TASK BRIEF. Please set the lines down again exactly, from the top of the entries through the line that contains "When a Pd(Pt)⁰".

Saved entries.
BEGIN

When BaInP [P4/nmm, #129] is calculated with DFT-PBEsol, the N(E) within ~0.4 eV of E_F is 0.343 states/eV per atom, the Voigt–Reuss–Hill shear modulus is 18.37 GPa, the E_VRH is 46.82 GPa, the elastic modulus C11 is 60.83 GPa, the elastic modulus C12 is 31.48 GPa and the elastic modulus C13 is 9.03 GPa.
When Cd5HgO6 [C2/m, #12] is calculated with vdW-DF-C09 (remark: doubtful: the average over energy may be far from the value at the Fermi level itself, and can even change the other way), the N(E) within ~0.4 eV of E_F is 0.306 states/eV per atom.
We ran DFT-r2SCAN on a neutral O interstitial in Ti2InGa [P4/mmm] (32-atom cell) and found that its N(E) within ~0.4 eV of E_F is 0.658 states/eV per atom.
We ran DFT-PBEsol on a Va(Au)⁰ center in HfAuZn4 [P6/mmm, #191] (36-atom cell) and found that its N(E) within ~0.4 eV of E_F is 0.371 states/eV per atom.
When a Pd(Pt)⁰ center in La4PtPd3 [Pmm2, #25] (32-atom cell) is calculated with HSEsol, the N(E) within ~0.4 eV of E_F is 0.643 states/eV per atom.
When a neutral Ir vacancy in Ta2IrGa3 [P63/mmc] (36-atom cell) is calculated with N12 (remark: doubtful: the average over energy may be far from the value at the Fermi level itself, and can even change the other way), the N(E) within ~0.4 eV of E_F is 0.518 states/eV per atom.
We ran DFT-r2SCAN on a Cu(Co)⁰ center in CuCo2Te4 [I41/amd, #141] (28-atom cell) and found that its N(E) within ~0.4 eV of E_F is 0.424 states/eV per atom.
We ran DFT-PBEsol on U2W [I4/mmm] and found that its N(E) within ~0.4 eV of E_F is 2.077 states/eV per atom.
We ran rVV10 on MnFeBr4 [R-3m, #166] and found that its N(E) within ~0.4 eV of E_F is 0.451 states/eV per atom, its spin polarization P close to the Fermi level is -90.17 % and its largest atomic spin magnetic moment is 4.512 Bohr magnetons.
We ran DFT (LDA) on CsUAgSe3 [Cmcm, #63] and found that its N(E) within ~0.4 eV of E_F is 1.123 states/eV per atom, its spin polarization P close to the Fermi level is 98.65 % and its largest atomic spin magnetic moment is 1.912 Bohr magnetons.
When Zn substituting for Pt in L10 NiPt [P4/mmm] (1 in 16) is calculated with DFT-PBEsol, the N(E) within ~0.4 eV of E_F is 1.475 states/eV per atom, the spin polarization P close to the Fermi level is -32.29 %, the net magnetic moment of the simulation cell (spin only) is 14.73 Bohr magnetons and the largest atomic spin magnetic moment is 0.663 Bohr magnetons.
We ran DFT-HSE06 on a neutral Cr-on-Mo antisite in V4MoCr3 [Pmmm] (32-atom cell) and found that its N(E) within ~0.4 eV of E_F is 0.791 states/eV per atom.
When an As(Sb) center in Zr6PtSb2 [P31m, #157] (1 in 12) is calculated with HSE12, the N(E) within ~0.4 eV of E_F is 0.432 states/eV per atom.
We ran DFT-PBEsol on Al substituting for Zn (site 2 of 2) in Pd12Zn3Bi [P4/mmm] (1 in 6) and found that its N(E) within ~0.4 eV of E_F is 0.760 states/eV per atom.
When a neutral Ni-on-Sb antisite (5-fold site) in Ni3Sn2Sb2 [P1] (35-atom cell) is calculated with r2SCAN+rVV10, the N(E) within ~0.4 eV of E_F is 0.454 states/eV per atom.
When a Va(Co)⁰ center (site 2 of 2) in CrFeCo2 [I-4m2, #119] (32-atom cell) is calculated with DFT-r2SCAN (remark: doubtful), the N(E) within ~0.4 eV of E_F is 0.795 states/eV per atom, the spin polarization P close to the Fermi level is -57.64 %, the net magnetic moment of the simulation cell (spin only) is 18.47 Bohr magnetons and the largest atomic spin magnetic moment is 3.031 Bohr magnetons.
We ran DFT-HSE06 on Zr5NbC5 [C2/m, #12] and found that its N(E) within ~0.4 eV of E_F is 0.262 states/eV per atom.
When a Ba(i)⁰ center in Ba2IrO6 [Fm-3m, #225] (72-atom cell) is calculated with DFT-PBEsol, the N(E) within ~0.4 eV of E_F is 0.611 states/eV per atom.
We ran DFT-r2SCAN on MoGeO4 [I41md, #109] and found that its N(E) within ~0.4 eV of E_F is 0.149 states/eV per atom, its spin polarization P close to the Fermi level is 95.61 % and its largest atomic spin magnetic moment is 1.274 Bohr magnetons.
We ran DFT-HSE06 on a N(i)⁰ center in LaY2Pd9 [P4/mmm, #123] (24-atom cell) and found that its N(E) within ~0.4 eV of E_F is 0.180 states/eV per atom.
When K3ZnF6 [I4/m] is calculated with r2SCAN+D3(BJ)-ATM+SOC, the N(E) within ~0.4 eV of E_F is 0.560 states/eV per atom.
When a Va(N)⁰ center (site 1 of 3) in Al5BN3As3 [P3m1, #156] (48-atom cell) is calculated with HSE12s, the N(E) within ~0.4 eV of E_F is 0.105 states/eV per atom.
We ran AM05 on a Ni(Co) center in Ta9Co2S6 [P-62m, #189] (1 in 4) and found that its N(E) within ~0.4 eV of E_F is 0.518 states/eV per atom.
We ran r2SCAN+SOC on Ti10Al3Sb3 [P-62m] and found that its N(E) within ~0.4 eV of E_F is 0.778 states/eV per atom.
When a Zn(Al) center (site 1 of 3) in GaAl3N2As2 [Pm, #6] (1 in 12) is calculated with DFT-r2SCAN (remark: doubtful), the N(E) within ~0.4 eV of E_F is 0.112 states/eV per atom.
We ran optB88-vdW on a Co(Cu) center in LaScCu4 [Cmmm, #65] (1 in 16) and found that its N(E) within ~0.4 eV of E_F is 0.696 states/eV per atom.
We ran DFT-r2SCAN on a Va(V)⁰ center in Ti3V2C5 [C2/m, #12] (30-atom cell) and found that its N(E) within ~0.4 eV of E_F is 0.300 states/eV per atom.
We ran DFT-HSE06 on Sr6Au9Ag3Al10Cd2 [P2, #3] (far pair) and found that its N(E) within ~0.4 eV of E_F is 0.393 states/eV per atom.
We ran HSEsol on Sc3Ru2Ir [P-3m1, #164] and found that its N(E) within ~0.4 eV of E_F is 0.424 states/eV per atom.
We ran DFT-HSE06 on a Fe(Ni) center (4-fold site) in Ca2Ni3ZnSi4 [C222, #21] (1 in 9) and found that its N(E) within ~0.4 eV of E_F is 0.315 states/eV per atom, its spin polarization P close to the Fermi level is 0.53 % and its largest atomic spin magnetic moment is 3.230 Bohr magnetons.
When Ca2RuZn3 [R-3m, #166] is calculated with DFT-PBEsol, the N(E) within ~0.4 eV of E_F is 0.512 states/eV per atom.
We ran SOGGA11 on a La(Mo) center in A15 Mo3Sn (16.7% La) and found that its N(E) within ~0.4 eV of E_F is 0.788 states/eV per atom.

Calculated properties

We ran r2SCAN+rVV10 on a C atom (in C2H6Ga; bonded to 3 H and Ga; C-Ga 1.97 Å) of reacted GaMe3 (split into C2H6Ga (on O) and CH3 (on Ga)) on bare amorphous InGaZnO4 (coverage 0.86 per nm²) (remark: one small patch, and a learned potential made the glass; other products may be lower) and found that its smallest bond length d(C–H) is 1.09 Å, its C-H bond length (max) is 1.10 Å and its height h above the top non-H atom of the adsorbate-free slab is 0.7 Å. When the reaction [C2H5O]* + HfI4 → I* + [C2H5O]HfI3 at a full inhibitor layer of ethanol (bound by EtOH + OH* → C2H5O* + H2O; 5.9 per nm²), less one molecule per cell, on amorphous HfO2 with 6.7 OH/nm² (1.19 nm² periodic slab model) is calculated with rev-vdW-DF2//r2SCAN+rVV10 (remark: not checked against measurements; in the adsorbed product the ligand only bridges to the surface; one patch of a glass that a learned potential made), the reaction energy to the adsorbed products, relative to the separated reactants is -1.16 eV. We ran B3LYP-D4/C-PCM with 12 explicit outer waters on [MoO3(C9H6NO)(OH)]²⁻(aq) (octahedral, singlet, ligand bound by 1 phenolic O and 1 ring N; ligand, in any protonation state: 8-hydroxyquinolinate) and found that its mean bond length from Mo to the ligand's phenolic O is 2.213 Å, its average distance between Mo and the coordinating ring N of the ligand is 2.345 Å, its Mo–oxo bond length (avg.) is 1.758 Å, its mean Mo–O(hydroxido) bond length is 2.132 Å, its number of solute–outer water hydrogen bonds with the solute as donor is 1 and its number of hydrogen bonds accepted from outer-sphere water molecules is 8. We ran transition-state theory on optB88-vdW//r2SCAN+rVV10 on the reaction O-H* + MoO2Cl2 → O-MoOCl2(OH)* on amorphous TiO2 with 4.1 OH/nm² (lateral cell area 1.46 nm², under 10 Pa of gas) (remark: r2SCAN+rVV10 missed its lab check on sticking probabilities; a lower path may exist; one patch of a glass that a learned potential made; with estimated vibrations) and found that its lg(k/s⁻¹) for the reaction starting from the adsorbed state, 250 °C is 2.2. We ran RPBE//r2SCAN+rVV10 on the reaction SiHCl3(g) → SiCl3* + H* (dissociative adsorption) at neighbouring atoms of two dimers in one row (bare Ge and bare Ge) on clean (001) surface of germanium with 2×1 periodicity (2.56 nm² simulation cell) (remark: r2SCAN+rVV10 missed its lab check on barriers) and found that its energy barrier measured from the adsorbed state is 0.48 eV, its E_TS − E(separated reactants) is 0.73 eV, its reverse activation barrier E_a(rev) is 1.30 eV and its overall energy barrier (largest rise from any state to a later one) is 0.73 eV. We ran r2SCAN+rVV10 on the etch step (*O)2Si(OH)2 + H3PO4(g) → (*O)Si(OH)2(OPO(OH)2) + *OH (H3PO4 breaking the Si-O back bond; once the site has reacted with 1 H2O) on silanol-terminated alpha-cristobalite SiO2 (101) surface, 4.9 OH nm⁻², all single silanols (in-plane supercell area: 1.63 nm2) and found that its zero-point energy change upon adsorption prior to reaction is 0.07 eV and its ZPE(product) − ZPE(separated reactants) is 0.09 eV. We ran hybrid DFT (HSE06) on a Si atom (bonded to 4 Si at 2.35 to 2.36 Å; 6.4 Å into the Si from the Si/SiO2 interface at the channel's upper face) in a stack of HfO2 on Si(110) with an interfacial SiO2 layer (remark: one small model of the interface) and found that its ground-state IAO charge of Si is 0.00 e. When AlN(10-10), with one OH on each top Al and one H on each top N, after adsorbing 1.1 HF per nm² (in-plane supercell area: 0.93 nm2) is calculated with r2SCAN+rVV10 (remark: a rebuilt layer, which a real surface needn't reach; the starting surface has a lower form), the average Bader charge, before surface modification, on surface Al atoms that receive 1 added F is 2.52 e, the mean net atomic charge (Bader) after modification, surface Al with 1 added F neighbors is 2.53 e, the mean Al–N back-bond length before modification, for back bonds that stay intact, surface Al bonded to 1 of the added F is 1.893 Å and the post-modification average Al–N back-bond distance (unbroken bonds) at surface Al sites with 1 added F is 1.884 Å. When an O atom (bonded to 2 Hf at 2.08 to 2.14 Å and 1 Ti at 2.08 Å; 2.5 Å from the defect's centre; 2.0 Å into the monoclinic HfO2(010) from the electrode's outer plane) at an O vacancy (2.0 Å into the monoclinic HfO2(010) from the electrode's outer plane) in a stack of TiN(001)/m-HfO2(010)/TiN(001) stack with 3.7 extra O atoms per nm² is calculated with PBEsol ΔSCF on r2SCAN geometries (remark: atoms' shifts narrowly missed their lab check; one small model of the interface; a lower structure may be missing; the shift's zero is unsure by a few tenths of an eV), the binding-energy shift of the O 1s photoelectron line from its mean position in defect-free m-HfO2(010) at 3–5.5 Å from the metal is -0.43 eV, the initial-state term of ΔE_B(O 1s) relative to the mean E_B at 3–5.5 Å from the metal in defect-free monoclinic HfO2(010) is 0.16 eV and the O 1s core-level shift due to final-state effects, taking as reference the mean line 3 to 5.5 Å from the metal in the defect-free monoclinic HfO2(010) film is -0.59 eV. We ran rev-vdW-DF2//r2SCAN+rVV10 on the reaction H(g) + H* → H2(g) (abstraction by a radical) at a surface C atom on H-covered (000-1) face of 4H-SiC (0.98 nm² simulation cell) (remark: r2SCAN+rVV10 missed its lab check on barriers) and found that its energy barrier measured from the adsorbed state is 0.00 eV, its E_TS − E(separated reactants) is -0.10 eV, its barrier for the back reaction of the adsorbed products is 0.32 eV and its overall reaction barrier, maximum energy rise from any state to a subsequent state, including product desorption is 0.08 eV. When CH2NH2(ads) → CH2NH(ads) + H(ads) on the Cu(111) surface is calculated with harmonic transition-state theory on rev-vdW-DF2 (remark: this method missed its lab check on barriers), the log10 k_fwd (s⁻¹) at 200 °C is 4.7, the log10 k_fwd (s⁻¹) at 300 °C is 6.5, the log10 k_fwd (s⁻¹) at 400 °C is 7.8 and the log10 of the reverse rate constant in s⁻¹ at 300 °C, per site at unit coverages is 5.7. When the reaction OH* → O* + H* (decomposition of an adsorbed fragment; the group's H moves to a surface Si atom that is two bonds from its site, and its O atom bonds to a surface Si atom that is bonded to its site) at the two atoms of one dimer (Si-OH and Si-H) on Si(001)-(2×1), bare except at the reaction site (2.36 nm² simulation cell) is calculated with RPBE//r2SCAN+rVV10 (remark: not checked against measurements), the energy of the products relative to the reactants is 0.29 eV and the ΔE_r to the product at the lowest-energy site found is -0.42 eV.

END

OUTPUT BELOW.
When BaInP [P4/nmm, #129] is calculated with DFT-PBEsol, the N(E) within ~0.4 eV of E_F is 0.343 states/eV per atom, the Voigt–Reuss–Hill shear modulus is 18.37 GPa, the E_VRH is 46.82 GPa, the elastic modulus C11 is 60.83 GPa, the elastic modulus C12 is 31.48 GPa and the elastic modulus C13 is 9.03 GPa.
When Cd5HgO6 [C2/m, #12] is calculated with vdW-DF-C09 (remark: doubtful: the average over energy may be far from the value at the Fermi level itself, and can even change the other way), the N(E) within ~0.4 eV of E_F is 0.306 states/eV per atom.
We ran DFT-r2SCAN on a neutral O interstitial in Ti2InGa [P4/mmm] (32-atom cell) and found that its N(E) within ~0.4 eV of E_F is 0.658 states/eV per atom.
We ran DFT-PBEsol on a Va(Au)⁰ center in HfAuZn4 [P6/mmm, #191] (36-atom cell) and found that its N(E) within ~0.4 eV of E_F is 0.371 states/eV per atom.
When a Pd(Pt)⁰ center in La4PtPd3 [Pmm2, #25] (32-atom cell) is calculated with HSEsol, the N(E) within ~0.4 eV of E_F is 0.643 states/eV per atom.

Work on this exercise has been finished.